YOUR OBJECTIVE: Could you repeat, word for word, every line from the one containing "Ti -4.543 0.297 14.616" through the final line of the records below, and nothing else?

THE INPUT:
Relaxed surfaces of AlTi2B6 (C2/m)

Miller indices refer to the conventional cell with roughly a = 8.3 Å, b = 3.0 Å, c = 12.3 Å, beta = 97.1°. A slab's termination, or an adsorbate's site, needn't be the most stable one. Unless it was free, the lattice is the bulk crystal's, which may come from another functional.

A (001) slab (2 Al, 12 B and 4 Ti atoms), relaxed in RPBE:
18
Lattice="3.0365 0 0 -1.5182 4.1884 0 0 0 25.6772" pbc="T T F"
B 1.518 0.949 7.432
Al 0 2.635 7.522
B 0 0.391 8.015
B 1.518 3.488 9.41
Ti 1.518 1.096 9.799
B 0 2.917 10.071
B 0 1.816 11.467
Ti 1.518 3.619 11.81
B 1.518 1.255 12.149
B 1.518 0.143 13.528
Ti 0 1.967 13.867
B 1.518 3.77 14.21
B 1.518 2.669 15.606
Ti 1.518 0.301 15.878
B 0 2.097 16.267
B 0 1.007 17.662
B 1.518 0.449 18.245
Al 1.518 2.95 18.155

A (001) slab with Cl added as an adsorbate (6 Al, 36 B, 1 Cl and 12 Ti atoms), relaxed in RPBE with the first 27 atoms held:
55
Lattice="-4.5547 4.1884 0 -4.5547 -4.1884 0 0 0 25.6772" pbc="T T F"
B -7.591 0.949 6.182
B -4.555 0.949 6.182
B -1.518 0.949 6.182
Al -4.555 -1.553 6.272
Al -6.073 2.635 6.272
Al -3.036 2.635 6.272
B -4.555 -3.798 6.765
B -6.073 0.391 6.765
B -3.036 0.391 6.765
B -6.073 -0.7 8.16
B -3.036 -0.7 8.16
B -4.555 3.488 8.16
Ti -7.591 1.096 8.549
Ti -4.555 1.096 8.549
Ti -1.518 1.096 8.549
B -7.591 -1.272 8.821
B -4.555 -1.272 8.821
B -1.518 -1.272 8.821
B -4.555 -2.373 10.217
B -6.073 1.816 10.217
B -3.036 1.816 10.217
Ti -6.073 -0.569 10.56
Ti -3.036 -0.569 10.56
Ti -4.555 3.619 10.56
B -7.591 1.255 10.899
B -4.555 1.255 10.899
B -1.518 1.255 10.899
B -7.591 0.142 12.274
B -4.555 0.142 12.274
B -1.518 0.147 12.281
Ti -4.555 -2.222 12.616
Ti -6.073 1.974 12.621
Ti -3.036 1.966 12.616
B -6.073 -0.421 12.955
B -3.035 -0.412 12.962
B -4.556 3.776 12.962
B -3.04 -1.519 14.345
B -4.551 2.669 14.344
B -6.073 -1.514 14.363
Ti -7.577 0.297 14.613
Ti -4.568 0.297 14.612
Ti -1.518 0.294 14.662
B -4.556 -2.096 15.004
B -3.035 2.093 15.003
B -6.073 2.135 15.063
B -4.542 -3.16 16.41
B -6.073 1.035 16.425
B -3.05 1.029 16.41
Al -3.211 -1.319 16.752
Al -4.38 2.87 16.75
B -7.603 0.469 17.008
B -4.542 0.468 17.007
Al -6.072 -1.106 17.138
B -1.519 0.769 17.094
Cl -1.519 -0.462 18.622

A (001) slab with Cl added as an adsorbate (6 Al, 36 B, 1 Cl and 12 Ti atoms), relaxed in RPBE with the first 27 atoms held:
55
Lattice="-4.5547 4.1884 0 -4.5547 -4.1884 0 0 0 25.6772" pbc="T T F"
B -7.591 0.949 6.182
B -4.555 0.949 6.182
B -1.518 0.949 6.182
Al -4.555 -1.553 6.272
Al -6.073 2.635 6.272
Al -3.036 2.635 6.272
B -4.555 -3.798 6.765
B -6.073 0.391 6.765
B -3.036 0.391 6.765
B -6.073 -0.7 8.16
B -3.036 -0.7 8.16
B -4.555 3.488 8.16
Ti -7.591 1.096 8.549
Ti -4.555 1.096 8.549
Ti -1.518 1.096 8.549
B -7.591 -1.272 8.821
B -4.555 -1.272 8.821
B -1.518 -1.272 8.821
B -4.555 -2.373 10.217
B -6.073 1.816 10.217
B -3.036 1.816 10.217
Ti -6.073 -0.569 10.56
Ti -3.036 -0.569 10.56
Ti -4.555 3.619 10.56
B -7.591 1.255 10.899
B -4.555 1.255 10.899
B -1.518 1.255 10.899
B -7.594 0.142 12.279
B -4.555 0.144 12.283
B -1.516 0.142 12.279
Ti -4.555 -2.226 12.611
Ti -6.073 1.964 12.618
Ti -3.036 1.964 12.618
B -6.077 -0.417 12.964
B -3.033 -0.417 12.964
B -4.555 3.764 12.965
B -6.075 -1.531 14.341
B -3.034 -1.531 14.341
B -4.555 2.669 14.362
Ti -7.597 0.291 14.649
Ti -4.555 0.338 14.64
Ti -1.512 0.291 14.649
B -4.555 -2.104 14.969
B -6.069 2.093 15.02
B -3.04 2.093 15.02
B -4.555 -3.182 16.359
B -6.06 0.977 16.424
B -3.05 0.977 16.424
Al -6.155 -1.282 16.813
Al -2.954 -1.282 16.813
B -4.555 0.29 16.962
B -7.591 0.514 17.037
B -1.518 0.514 17.037
Al -4.555 3.816 18.236
Cl -4.555 3.084 20.23

A (001) slab with OH added as an adsorbate (6 Al, 36 B, 1 H, 1 O and 12 Ti atoms), relaxed in RPBE with the first 27 atoms held:
56
Lattice="-4.5547 4.1884 0 -4.5547 -4.1884 0 0 0 25.6772" pbc="T T F"
B -7.591 0.949 6.182
B -4.555 0.949 6.182
B -1.518 0.949 6.182
Al -4.555 -1.553 6.272
Al -6.073 2.635 6.272
Al -3.036 2.635 6.272
B -4.555 -3.798 6.765
B -6.073 0.391 6.765
B -3.036 0.391 6.765
B -6.073 -0.7 8.16
B -3.036 -0.7 8.16
B -4.555 3.488 8.16
Ti -7.591 1.096 8.549
Ti -4.555 1.096 8.549
Ti -1.518 1.096 8.549
B -7.591 -1.272 8.821
B -4.555 -1.272 8.821
B -1.518 -1.272 8.821
B -4.555 -2.373 10.217
B -6.073 1.816 10.217
B -3.036 1.816 10.217
Ti -6.073 -0.569 10.56
Ti -3.036 -0.569 10.56
Ti -4.555 3.619 10.56
B -7.591 1.255 10.899
B -4.555 1.255 10.899
B -1.518 1.255 10.899
B -7.591 0.142 12.274
B -4.555 0.142 12.274
B -1.518 0.147 12.278
Ti -4.555 -2.221 12.616
Ti -6.073 1.974 12.625
Ti -3.036 1.967 12.616
B -6.073 -0.419 12.955
B -3.035 -0.413 12.961
B -4.557 3.776 12.962
B -3.037 -1.518 14.347
B -4.554 2.67 14.347
B -6.073 -1.514 14.362
Ti -7.579 0.294 14.614
Ti -4.567 0.294 14.615
Ti -1.518 0.295 14.648
B -4.552 -2.091 15.003
B -3.039 2.098 15.004
B -6.073 2.128 15.074
B -4.542 -3.16 16.392
B -6.073 1.005 16.431
B -3.05 1.028 16.394
Al -3.178 -1.329 16.768
Al -4.416 2.86 16.77
Al -6.074 -1.163 17.032
B -7.615 0.448 17.019
B -4.531 0.448 17.02
B -1.518 0.693 17.033
O -1.515 -0.574 17.977
H -1.512 -0.404 18.936

A (001) slab with OH added as an adsorbate (6 Al, 36 B, 1 H, 1 O and 12 Ti atoms), relaxed in RPBE with the first 27 atoms held:
56
Lattice="-4.5547 4.1884 0 -4.5547 -4.1884 0 0 0 25.6772" pbc="T T F"
B -7.591 0.949 6.182
B -4.555 0.949 6.182
B -1.518 0.949 6.182
Al -4.555 -1.553 6.272
Al -6.073 2.635 6.272
Al -3.036 2.635 6.272
B -4.555 -3.798 6.765
B -6.073 0.391 6.765
B -3.036 0.391 6.765
B -6.073 -0.7 8.16
B -3.036 -0.7 8.16
B -4.555 3.488 8.16
Ti -7.591 1.096 8.549
Ti -4.555 1.096 8.549
Ti -1.518 1.096 8.549
B -7.591 -1.272 8.821
B -4.555 -1.272 8.821
B -1.518 -1.272 8.821
B -4.555 -2.373 10.217
B -6.073 1.816 10.217
B -3.036 1.816 10.217
Ti -6.073 -0.569 10.56
Ti -3.036 -0.569 10.56
Ti -4.555 3.619 10.56
B -7.591 1.255 10.899
B -4.555 1.255 10.899
B -1.518 1.255 10.899
B -7.59 0.145 12.28
B -4.555 0.142 12.274
B -1.52 0.143 12.274
Ti -4.555 -2.221 12.622
Ti -6.074 1.968 12.611
Ti -3.033 1.973 12.623
B -6.073 -0.415 12.967
B -3.038 -0.417 12.955
B -4.554 3.777 12.955
B -4.555 2.665 14.324
B -6.067 -1.518 14.367
B -3.043 -1.512 14.36
Ti -7.596 0.289 14.646
Ti -4.543 0.297 14.616
Ti -1.528 0.3 14.623
B -4.551 -2.093 15.036
B -6.083 2.085 14.969
B -3.036 2.134 15.067
B -6.071 1.018 16.351
B -4.544 -3.176 16.455
B -3.045 1.055 16.457
Al -4.79 2.844 16.639
Al -5.956 -1.304 16.883
Al -3.078 -1.146 17.004
B -4.586 0.478 17.005
B -1.509 0.468 17.033
B -7.553 0.67 17.101
O -7.245 -0.353 18.189
H -7.992 -0.692 18.721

RESPONSE TO THIS TASK:
Ti -4.543 0.297 14.616
Ti -1.528 0.3 14.623
B -4.551 -2.093 15.036
B -6.083 2.085 14.969
B -3.036 2.134 15.067
B -6.071 1.018 16.351
B -4.544 -3.176 16.455
B -3.045 1.055 16.457
Al -4.79 2.844 16.639
Al -5.956 -1.304 16.883
Al -3.078 -1.146 17.004
B -4.586 0.478 17.005
B -1.509 0.468 17.033
B -7.553 0.67 17.101
O -7.245 -0.353 18.189
H -7.992 -0.692 18.721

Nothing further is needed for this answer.